=== Exercise directions ===
Produce as output only the lines below starting at the line with "HSE06 hybrid DFT gives YIO4" and continuing through the line with "r2SCAN meta-GGA predicts that InLiMg₄", each one exactly as written.

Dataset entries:

First-principles data

r2SCAN+rVV10 gives Br₂FNb (space group C2/m) an atomic volume of 23.6 Å3/atom.
HSE06 hybrid DFT gives YIO4 (space group Pc) an atomic volume of 13.3 Å3/atom.
r2SCAN meta-GGA predicts that InLiMg₄ (space group Amm2) has an incompressibility of 38 GPa, a shear modulus μ of 22 GPa and a Young's modulus of 54 GPa.
r2SCAN+rVV10 gives H₆LiMnSr₂ (space group R3̄m) a density of 3.89 g/cm^3, an E_compound − E_competing phases of 27 meV atom⁻¹ and a cohesive energy Ec of 2.81 eV atom⁻¹.
HSE06 hybrid DFT predicts that La3BS6 (space group Cmc21) has a computed electronic band gap of 2.72 eV.
DFT (PBEsol) predicts that BH₃Na (space group C2/m) has a formation enthalpy of -0.31 eV atom⁻¹.
r2SCAN+rVV10 gives O₆TeZn₃ (space group R3) an electron band mass of 0.27 m₀.
linear response in PBEsol predicts that C₂LaRh (space group Amm2) has an electron-phonon coupling constant λ of 0.22.
r2SCAN meta-GGA gives LiZnP (space group F-43m) a density of 3.77 g/cm^3, an E_compound − E_competing phases of 139 meV atom⁻¹ and a cohesive energy Ec of 2.66 eV atom⁻¹.
Boltzmann equation in PBEsol predicts that sulvanite Cu₃NbTe₄ (temperature: 300) has an average lattice thermal conductivity at 300 K (PBEsol) of 5.50 W/(m·K).
r2SCAN meta-GGA gives Ac₂PdPt (space group Amm2) an E_compound − E_competing phases of 7 meV atom⁻¹ and an electronic DOS g(EF) of 0.63 per eV per atom.
phonons at Γ and the response to a field (r2SCAN+rVV10) predicts that S₂Sr (space group I4/mcm) (temperature: 300, carriers: holes, doping: 19) has a static dielectric constant used in AMSET of 9.1 and a ħω_po of 29 meV.
r2SCAN meta-GGA predicts that Li3Pd2Pt (space group R-3c) has a density of 8.71 g/cm^3, an E_compound − E_competing phases of 0 meV atom⁻¹, a cohesive energy Ec of 3.59 eV atom⁻¹ and an electronic DOS g(EF) of 0.37 per eV per atom.
r2SCAN meta-GGA gives N₅Sc₄Ta (space group R3̄m) a formation enthalpy of -2.01 eV atom⁻¹.
r2SCAN meta-GGA gives BaIn₄P₄Sr (space group P3̄m1) an atomic volume of 27.3 Å3/atom.
PBEsol, from the optical spectrum gives NaCaAl4 (space group F-43m) (wavelength: 633, thickness: 10) a conduction-electron plasma energy of 6.44 eV.
r2SCAN+rVV10 gives Bi₂NaS₄Tl (space group P2/m) an electron density-of-states effective mass of 0.19 m₀, a lightest principal electron mass of 0.19 m₀, an electron effective mass in the heaviest direction of 0.25 m₀, an energy separation to the next conduction band at the CBM of 0.54 eV, a hole DOS mass of 0.17 m₀ and a mh* along the lightest direction of 0.14 m₀.
r2SCAN meta-GGA predicts that Ac₃CuGeO₇ (space group P6₃) has a high-frequency dielectric constant of 4.25, a lowest zone-center optical phonon frequency of 65 cm⁻¹, a frequency of the highest optical mode at the Γ point (LO–TO splitting included) of 763 cm⁻¹ and a mean polar phonon frequency of 141 cm⁻¹.
DD-r2SCANH with spin-orbit coupling gives Cl₆KNb (space group F4̄3m) a difference between the lowest direct and fundamental band gaps (E_dir − Eg) in DD-r2SCANH of 0.00 eV.
HSE06 hybrid DFT gives Cs2InBrF4 (space group P4/mmm) a computed minimum direct energy gap of 3.54 eV.
PET-OMAD, anharmonic (SCPH), static frequency at 300 K (on a structure that the potential relaxed and DFT didn't) gives CaCl₃Cu (space group C2/m) (temperature: 300) a static SCPH frequency of the lowest zone-center optical mode at 300 K using an MLIP of 19 cm⁻¹.
r2SCAN+rVV10 predicts that CsGaSe₂-mC16 has a static relative permittivity of 7.6.
r2SCAN+D4 predicts that BiBr₂LaO₂ (space group P2₁/m) has a static relative permittivity of 19.3.
r2SCAN meta-GGA gives Ga₃NbO₁₄Ra₃Si₂ (space group P321) (remark: without LO-TO splitting) a maximum zone-center phonon frequency (no LO-TO splitting) of 998 cm⁻¹.
HSE06 hybrid DFT predicts that SrHgTi2O6 (space group P42/nmc) has a computed electronic band gap of 3.08 eV.
r2SCAN+rVV10 predicts that CuGa3P2S2 (space group P-4m2) has a static relative permittivity of 10.7.
r2SCAN+rVV10 gives Ga₃PTe₃ (space group Pc) a formation enthalpy of -0.39 eV atom⁻¹.
r2SCAN+rVV10 predicts that Bi₂In₃ (space group P3̄m1) has a density of 8.04 g/cm^3, a cohesive energy Ec of 2.55 eV atom⁻¹ and an electronic DOS g(EF) of 0.398 per eV per atom.
HSE06 hybrid DFT gives LaBi2O4I (space group P4/mmm) a computed electronic band gap of 2.09 eV.
r2SCAN meta-GGA gives AgTb₂Zn (space group P4/mmm) an atomic volume of 23.1 Å3/atom.
r2SCAN+rVV10, for the best-conducting or the mean polarisation gives As₂RbRh₂ (space group I4/mmm) a lowest plasmon excitation energy (polarization-averaged or polarized along the best-conducting direction) of 14.11 eV.
r2SCAN meta-GGA gives Hg₂Nb₂O₇ (space group P4₁2₁2) (remark: without LO-TO splitting) a maximum zone-center phonon frequency (no LO-TO splitting) of 879 cm⁻¹.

=== Solution for this task ===
HSE06 hybrid DFT gives YIO4 (space group Pc) an atomic volume of 13.3 Å3/atom.
r2SCAN meta-GGA predicts that InLiMg₄ (space group Amm2) has an incompressibility of 38 GPa, a shear modulus μ of 22 GPa and a Young's modulus of 54 GPa.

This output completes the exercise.